[Task instructions]
Take the data below and extract the lines from the one with "constant 3.41 |" to the one with "ε_inf 3.74 |", inclusive, exactly as written.

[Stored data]
A fitted model's guesses for real and hypothetical materials (not first-principles results).

According to ML-r²SCAN+rVV10 with HSE06 band edges, ScF3(110) [Pm-3m] on top of ScAlN2(100) [Pmc2_1] [wurtzite (11-20)] has a valence band offset E_v(ScF3) − E_v(ScAlN2) of -4.45 eV.

According to ML-r²SCAN+rVV10 with HSE06 band edges, RbHoS2(0001) [R-3m] on top of K2HgO2(110) [I4/mmm] (remark: 4f levels left out) has a valence band offset E_v(RbHoS2) − E_v(K2HgO2) of 2.15 eV.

Neural-network predictions for real and hypothetical materials (not calculations):

monoclinic Cr₁₁Na₃S₁₈ in C2/m
functional: ML-r2SCAN
elastic constant (C13): 37 GPa

hexagonal AgPrSe₂ in P6₃/mmc
functional: ML-r2SCAN+rVV10
universal anisotropy index: 2.31

Sr5OSe4 in I4
functional: ML-r2SCAN+rVV10 and r2SCAN
largest clamped film e31f: 0.213 C/m²

tetragonal CaF₄Zn in I4₁/amd
functional: ML-r2SCAN
predicted least direct gap with spin-orbit coupling: 5.79 eV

Estimates, from a fitted model

# ML-estimated energy gap [electron-volts]; ML-estimated enthalpy of formation ΔH_f [eV/atom]; ML-estimated melting point [K]; ML-estimated Young's modulus [GPa]; ML-estimated modulus of compression [GPa]
Ga₁.₉Cu₀.₁Se₂.₉₅: 1.97, -0.78, 1281, 58, 45.1
CeSiTlS₄: 2.51, -1.42, 1384, 48.3, 35.1
Ba₂HgS₃: 2.43, -1.71, 1418, 55, 43.6
Mn₀.₂TePb₀.₈: 0.46, -0.37, 1064, 50, 37.0
Al₂GeS₆Cd: 3.38, -0.99, 1254, 55, 40.5
GdAl₂.₅₈Ga₀.₄₂C₃: 1.21, -0.43, 2004, 249, 149
Sn0.89In0.11O2: 3.87, -1.96, 1962, 239, 204
Na₂MoI₆: 1.34, -0.77, 710, 15.7, 13.1
La₃W(BrO₂)₃: 3.58, -3.02, 1674, 101, 83
Si0.9Ge0.1O2: 7.74, -3.02, 1374, 91, 45.1
FeAg₂GeTe₄: 0.66, -0.11, 845, 38.4, 41.0
Lu₀.₂₆Tm₀.₇₄VO₄: 3.65, -3.16, 1991, 145, 141
Bi1.4Te3As0.6: 0.22, -0.13, 784, 49.6, 37.4
CsCeZnSe₃: 2.41, -1.68, 1462, 33.4, 23.4
Sr₂PtS₄: 1.37, -1.49, 1410, 66, 53
Cs2MnGe2Se6: 1.93, -0.84, 955, 24.2, 18.5
Sc₀.₈La₀.₂N₀.₉₄: 1.30, -1.97, 2665, 302, 184
Ni0.8Co0.2SO4: 4.10, -1.52, 1188, 117, 76
R-3m Ge2Sb2Te2S3: 0.90, -0.27, 850, 49.2, 41.6
PbSbPSe4: 1.37, -0.29, 859, 36.4, 30.6
Er₄Ge₂O₇Te₃: 1.80, -2.60, 1713, 101, 90
La₂CuAsS₅: 1.95, -1.50, 1351, 81, 63
KTa₃(SeO₆)₂: 3.98, -2.29, 1360, 94, 62
Al₀.₆₈In₀.₃₂N: 3.58, -1.11, 2185, 250, 177
Cs₀.₉₆Rb₀.₀₄EuCl₃: 2.95, -2.58, 1040, 26.1, 21.4
In₂SSe: 1.54, -0.65, 1060, 46.3, 35.6
Si₂W₃Cl₁₁: 2.79, -1.01, 575, 22.3, 16.1
YBi₁.₉As₀.₁BrO₄: 2.38, -2.13, 1416, 92, 74
K₃YP₂O₈: 7.54, -2.94, 1589, 74, 55
PrIn3O6: 3.11, -2.38, 2119, 163, 166
Ag7Hg9P3S20: 2.03, -0.26, 928, 41.0, 42.3
As24H12: 1.65, 0.08, 505, 27.2, 15.6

| crystal | symmetry | method | result |
|---|---|---|---|
| CoAuO4 | Imma | ML-HSE06 | electronic dielectric constant 7.25 |
| ZnSnSiO5 | P2 | ML-HSE06 | electronic dielectric constant 3.20 |
| Sr2Ca5NpO10 | I2_12_12_1 | ML-r2SCAN and HSE06 | electronic dielectric constant 3.41 |
| NiSiCr4S8 | F-43m | ML-HSE06 | electronic dielectric constant 9.5 |
| Ac2CoMoO6 | Fm-3m | ML-HSE06 | electronic dielectric constant 5.66 |
| Sr2HfO4 | Pbam | ML-r2SCAN | r2SCAN-calculated ε_inf 3.74 |
| Ba6P3N | R-3 | ML-r2SCAN and r2SCAN+rVV10 | electronic dielectric constant 6.54 |
| CsHoCdTe3 | Cmcm | ML-HSE06 | electronic dielectric constant 5.98 |
| barium chloride | P2_13 | ML-PBE0 | electronic dielectric constant 2.95 |
| cesium pertechnetate | Pnma | ML-r2SCAN | r2SCAN-calculated ε_inf 2.64 |
| RbLiZnGeS4 | P3m1 | ML-r2SCAN | r2SCAN-calculated ε_inf 4.33 |
| AgFe2InTe4 | I-42m | ML-r2SCAN+rVV10 and PBEsol+U | electronic dielectric constant 11.3 |
| B2BeRhO6 | P2_1/c | ML-HSE06 | electronic dielectric constant 5.46 |
| SrB2SnO6 | R-3 | ML-HSE06 | electronic dielectric constant 2.94 |
| magnesium ferrite | Cmcm | ML-PBEsol+U | electronic dielectric constant 6.89 |
| BaLiAuGeS4 | C2 | ML-HSE06 | electronic dielectric constant 5.12 |
| CdZn4Se4S | Imm2 | ML-r2SCAN | r2SCAN-calculated ε_inf 6.22 |
| Si3PbC2O10 | P2_1/c | ML-HSE06 | electronic dielectric constant 2.71 |
| YAgSeTe | P2_1 | ML-r2SCAN | electronic dielectric constant 9.1 |
| gadolinium zirconate | Fd-3m | ML-r2SCAN0 | electronic dielectric constant 3.93 |
| LiTbS2 | R-3m | ML-r2SCAN | electronic dielectric constant 5.42 |
| barium hydroxybromide | C2/m | ML-r2SCAN | electronic dielectric constant 2.93 |
| ZrBe16Ge15As32 | P-4 | ML-r2SCANh | electronic dielectric constant 10.5 |
| ScAl7O12 | R3 | ML-r2SCAN | r2SCAN-calculated ε_inf 3.31 |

Machine-learning estimates for real and hypothetical materials (not first-principles results):

ML-r2SCAN+rVV10 gives a-Hf0.69Al0.23Si0.08O0.75N0.75 (remark: a learned potential made the glass) a density of 8.3 g/cm³. ML-r2SCAN+rVV10 gives amorphous Al68La16Zr16 oxynitride with 33% N (remark: a learned potential made the glass) a density of 4.2 g/cm³. ML-r2SCAN+rVV10 predicts that amorphous Si73Zn18La6B3 oxide (remark: a learned potential made the glass) has a density of 2.9 g/cm³. ML-r2SCAN+rVV10 gives amorphous Ge50Se39Te11 (remark: a learned potential made the glass) a density of 5.0 g/cm³. ML-r2SCAN+rVV10 predicts that a-Te48Sb27Ge25 (remark: a learned potential made the glass) has a density of 5.7 g/cm³. ML-r2SCAN+rVV10 predicts that a-Te74Se26 (remark: a learned potential made the glass) has a density of 5.5 g/cm³. ML-r2SCAN+rVV10 predicts that a-K2O-HfO2-ZrO2 (molar ratio 24.2:46:29.8) (remark: a learned potential made the glass) has a density of 6.0 g/cm³. ML-r2SCAN predicts that Fe60Ni30Ta10 metallic glass (remark: a learned potential made the glass) has a density of 9.5 g/cm³. ML-r2SCAN+rVV10 gives a-Te54Ga42Sb4 (remark: a learned potential made the glass) a density of 5.4 g/cm³. ML-r2SCAN+rVV10 predicts that a-ZrO2-Y2O3-Al2O3 (molar ratio 78.8:14.5:6.7) (remark: a learned potential made the glass) has a density of 5.2 g/cm³. ML-r2SCAN+rVV10 predicts that amorphous W70Mg30 oxide (remark: a learned potential made the glass) has a density of 5.4 g/cm³. ML-r2SCAN+rVV10 gives a-Te70Ga21S9 (remark: a learned potential made the glass) a density of 5.3 g/cm³. ML-r2SCAN+rVV10 predicts that amorphous Hf94La6 oxynitride with 28% N (remark: a learned potential made the glass) has a density of 9.6 g/cm³. ML-r2SCAN+rVV10 predicts that Na51Hf49 metallic glass (remark: a learned potential made the glass) has a density of 5.4 g/cm³. ML-r2SCAN+rVV10 gives a-Sn0.57Si0.43O1.45N0.36 (remark: a learned potential made the glass) a density of 4.9 g/cm³. ML-r2SCAN+rVV10 gives amorphous Zr82Ti12Ta6 oxide (remark: a learned potential made the glass) a density of 5.5 g/cm³.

[Exercise result]
| Sr2Ca5NpO10 | I2_12_12_1 | ML-r2SCAN and HSE06 | electronic dielectric constant 3.41 |
| NiSiCr4S8 | F-43m | ML-HSE06 | electronic dielectric constant 9.5 |
| Ac2CoMoO6 | Fm-3m | ML-HSE06 | electronic dielectric constant 5.66 |
| Sr2HfO4 | Pbam | ML-r2SCAN | r2SCAN-calculated ε_inf 3.74 |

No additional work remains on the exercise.